== What you need to do ==
Only the lines below starting at the one containing "0.20 eV atom⁻¹" and ending at the one containing "negative) 55.83 cm^-1" belong in the answer, each copied exactly.

== Information supplied ==

First-principles data

Crystal & Space group & Case & Functional & Result \\
\hline
orthorhombic CdMg$_3$S$_2$Se$_2$ & #35 & -0.75% biaxial strain in the (001) plane & PBEsol & longest distance from Se to its first shell of neighbours 2.614 Å; strain normal to the (001) plane 1.080 % \\
monoclinic Mo$_2$S$_3$Se & #11 & +1.2% biaxial strain in the (001) plane & r²SCAN+D3(BJ) & longest distance from Se to its first shell of neighbours 2.530 Å; strain normal to the (001) plane -0.486 % \\
AuNiSe2 & Amm2 & at 3 GPa & PBEsol & longest distance from Se to its first shell of neighbours 2.522 Å; change in volume -4.066 % \\
monoclinic Se$_2$S & #5 & -1% biaxial strain in the (001) plane & PBE+D3(BJ) & longest distance from Se to its first shell of neighbours 2.439 Å; strain normal to the (001) plane 0.469 % \\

Computed values

Crystal	Space group	Case	Functional	Remark	Result
tetragonal Mg2Zr2Al	I4/mmm, tetragonal	-	HSE	without LO-TO splitting	ω_max(Γ) 313 cm^-1
cubic Rb2HgF6	Fm-3m, cubic	-	vdW-DF-cx	-	formation energy -1.97 eV atom⁻¹
cubic YPdP	F-43m, cubic	-	M06	-	theoretical band gap E_g 1.64 eV
cubic Nb2MoRh	Fm-3m, cubic	-	PET-OMAD-S (machine-learned potential)	without LO-TO splitting	ω_max(Γ) 208 cm^-1
monoclinic VSnS2Se2	Pm, monoclinic	at 6 GPa	DFT-LDA	-	net spin moment 0.11 Bohr magnetons per atom
cubic double perovskite Sr2AlTaO6	-	under uniaxial strain of +2.4% in the [001] direction	HSE06+BSE	-	E_B of the lowest-lying direct exciton 0.632 eV; refractive index at λ = 589 nm from the Bethe–Salpeter equation 2.115
cubic ordered Sn0.125Si0.875C	F-43m, cubic	-	PET-OMAD-S (machine-learned potential)	-	bulk modulus 201 GPa
monoclinic Ba6S5Te	C2/m, monoclinic	shear strain of +4.5% between the [001] and [010] directions	GGA-PBEsol	-	energy relative to the unstrained structure 5.127 meV per atom; shear stress 1.094 GPa
monoclinic CsKPb2O3	C2, monoclinic	-	GGA-PBEsol	-	static dielectric constant κ 10.7
ScGaIn2S6	Pm	on the lattice of ScGaBi2S6	HSE	-	theoretical direct gap E_g,dir 2.611 eV
cubic KTlZn2F6	Fm-3m, cubic	-	r²SCAN	-	energy relative to the composition-weighted average of KZnF3 and TlZnF3 in their Pm-3m forms 1.203 meV per atom
trigonal ordered Sn0.25Ge0.75Pb2	P3m1, trigonal	-	rSCAN	doubtful: it includes the strain energy of another functional's geometry	formation energy 0.20 eV atom⁻¹
monoclinic GaAlS2Se	Cm, monoclinic	-	rVV10	without LO-TO splitting	ω_max(Γ) 472 cm^-1
trigonal Ga2NAs	P3m1, trigonal	(0001) in-plane biaxial strain of +1%	r²SCAN	-	density of electronic states g(E) within roughly 0.2 eV on either side of the Fermi level 0.107 states/eV per atom; direction-averaged ω_p 2.231 eV; unscreened plasma energy in the basal plane 2.460 eV; ħω_p,c 1.681 eV; ρ_0λ averaged over transport directions 54.82 10⁻¹⁶ Ω m²; resistivity–mean free path product in the basal plane 43.60 10⁻¹⁶ Ω m²
rhombohedral RbYIn2Cl6	R3, rhombohedral	-	r²SCAN	-	electron band mass 1.08 m0
Ti2Sn3S4Se6	P3m1	-	PET-OMat-S+D3(BJ) (machine-learned potential)	-	average volume per atom 22.7 Å³/atom
trigonal HfW3C2As2	P3m1, trigonal	lattice fixed to that of HfTa3C2As2	OFR2	-	density of electronic states g(E) within roughly 0.2 eV on either side of the Fermi level 0.491 states/eV per atom
orthorhombic Li3IrO4	Cmmm, orthorhombic	-	RPA@r2SCAN	not the ground state	formation energy -1.59 eV atom⁻¹
monoclinic CaCd2Ga2N4	Cm, monoclinic	-	PET-OMat-S (machine-learned potential)	-	bulk modulus 106 GPa
ZnGePAs	Cc	-	CAM-B3LYP	-	bulk modulus 79 GPa
rhombohedral TlGaCl6	R-3, rhombohedral	-	r2SCAN+D3(BJ)-ATM	-	hole effective mass m_h* harmonically averaged over directions 1.973 m0
HfMoTiN3	P-3m1	-	PET-OMAD-S (machine-learned potential)	-	average volume per atom 10.2 Å³/atom
cubic Ca2PdAu	Fm-3m, cubic	(110) in-plane biaxial strain of -0.5%	GGA-PBEsol	-	lowest optical phonon frequency at Γ (imaginary shown as negative) 55.83 cm^-1
rhombohedral BaMgS2O8	R-3, rhombohedral	(10-10) in-plane biaxial strain of +2.4%	r2SCAN+D3(BJ)-ATM	-	theoretical direct gap E_g,dir 6.845 eV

== The answer ==
trigonal ordered Sn0.25Ge0.75Pb2	P3m1, trigonal	-	rSCAN	doubtful: it includes the strain energy of another functional's geometry	formation energy 0.20 eV atom⁻¹
monoclinic GaAlS2Se	Cm, monoclinic	-	rVV10	without LO-TO splitting	ω_max(Γ) 472 cm^-1
trigonal Ga2NAs	P3m1, trigonal	(0001) in-plane biaxial strain of +1%	r²SCAN	-	density of electronic states g(E) within roughly 0.2 eV on either side of the Fermi level 0.107 states/eV per atom; direction-averaged ω_p 2.231 eV; unscreened plasma energy in the basal plane 2.460 eV; ħω_p,c 1.681 eV; ρ_0λ averaged over transport directions 54.82 10⁻¹⁶ Ω m²; resistivity–mean free path product in the basal plane 43.60 10⁻¹⁶ Ω m²
rhombohedral RbYIn2Cl6	R3, rhombohedral	-	r²SCAN	-	electron band mass 1.08 m0
Ti2Sn3S4Se6	P3m1	-	PET-OMat-S+D3(BJ) (machine-learned potential)	-	average volume per atom 22.7 Å³/atom
trigonal HfW3C2As2	P3m1, trigonal	lattice fixed to that of HfTa3C2As2	OFR2	-	density of electronic states g(E) within roughly 0.2 eV on either side of the Fermi level 0.491 states/eV per atom
orthorhombic Li3IrO4	Cmmm, orthorhombic	-	RPA@r2SCAN	not the ground state	formation energy -1.59 eV atom⁻¹
monoclinic CaCd2Ga2N4	Cm, monoclinic	-	PET-OMat-S (machine-learned potential)	-	bulk modulus 106 GPa
ZnGePAs	Cc	-	CAM-B3LYP	-	bulk modulus 79 GPa
rhombohedral TlGaCl6	R-3, rhombohedral	-	r2SCAN+D3(BJ)-ATM	-	hole effective mass m_h* harmonically averaged over directions 1.973 m0
HfMoTiN3	P-3m1	-	PET-OMAD-S (machine-learned potential)	-	average volume per atom 10.2 Å³/atom
cubic Ca2PdAu	Fm-3m, cubic	(110) in-plane biaxial strain of -0.5%	GGA-PBEsol	-	lowest optical phonon frequency at Γ (imaginary shown as negative) 55.83 cm^-1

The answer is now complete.